*AIM OF THE EXERCISE*:
Here you must reproduce each line of the data exactly.

*** Opening LISTED ENTRIES ***

NbMn2P12 (C2/c) | r2SCAN | stiffness coefficient c11 264 GPa | stiffness coefficient c12 66.3 GPa | stiffness coefficient c13 75.9 GPa | stiffness coefficient c22 324 GPa | stiffness coefficient c23 44.2 GPa | stiffness coefficient c33 296 GPa
Ti4WIr3 (I4/mmm, no. 139) | r2SCAN | interband ε_2 at 3 eV 20 | interband ε_2 at 5 eV 15
Zr4CuAg (P4/mmm, no. 123) | r2SCAN | ⟨q_Bader⟩(Cu) -1.28 e | ⟨q_Bader⟩(Ag) -1.17 e
VMnNi2 (P4/mmm, no. 123) | r2SCAN | σ_abs/V for a small spherical nanoparticle in water at λ = 400–700 nm 8.7 μm²/μm³ | σ_abs/V for a small spherical nanoparticle in water at λ = 700–1350 nm 2.4 μm²/μm³
Li3Sr2US6 (C2/m) | r2SCAN | electron mass parallel to the a-axis 5.2 mₑ | electron effective mass m_e* along the b direction 11 mₑ
NiPd3Te2 (Ibam, no. 72) | r2SCAN | DOS(E_F) (with SOC) 0.68 per eV per atom
W10GeSi5 (I422) | r2SCAN | Si 3p orbital occupancy per atom 2.8 | occupied Si 3p band centre relative to E_F -5.14 eV
NiPt3 (P-6m2, no. 187) | HSE06 | calculated E_g 0.0 eV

*** Closing LISTED ENTRIES ***

*WRITTEN RESPONSE*:
NbMn2P12 (C2/c) | r2SCAN | stiffness coefficient c11 264 GPa | stiffness coefficient c12 66.3 GPa | stiffness coefficient c13 75.9 GPa | stiffness coefficient c22 324 GPa | stiffness coefficient c23 44.2 GPa | stiffness coefficient c33 296 GPa
Ti4WIr3 (I4/mmm, no. 139) | r2SCAN | interband ε_2 at 3 eV 20 | interband ε_2 at 5 eV 15
Zr4CuAg (P4/mmm, no. 123) | r2SCAN | ⟨q_Bader⟩(Cu) -1.28 e | ⟨q_Bader⟩(Ag) -1.17 e
VMnNi2 (P4/mmm, no. 123) | r2SCAN | σ_abs/V for a small spherical nanoparticle in water at λ = 400–700 nm 8.7 μm²/μm³ | σ_abs/V for a small spherical nanoparticle in water at λ = 700–1350 nm 2.4 μm²/μm³
Li3Sr2US6 (C2/m) | r2SCAN | electron mass parallel to the a-axis 5.2 mₑ | electron effective mass m_e* along the b direction 11 mₑ
NiPd3Te2 (Ibam, no. 72) | r2SCAN | DOS(E_F) (with SOC) 0.68 per eV per atom
W10GeSi5 (I422) | r2SCAN | Si 3p orbital occupancy per atom 2.8 | occupied Si 3p band centre relative to E_F -5.14 eV
NiPt3 (P-6m2, no. 187) | HSE06 | calculated E_g 0.0 eV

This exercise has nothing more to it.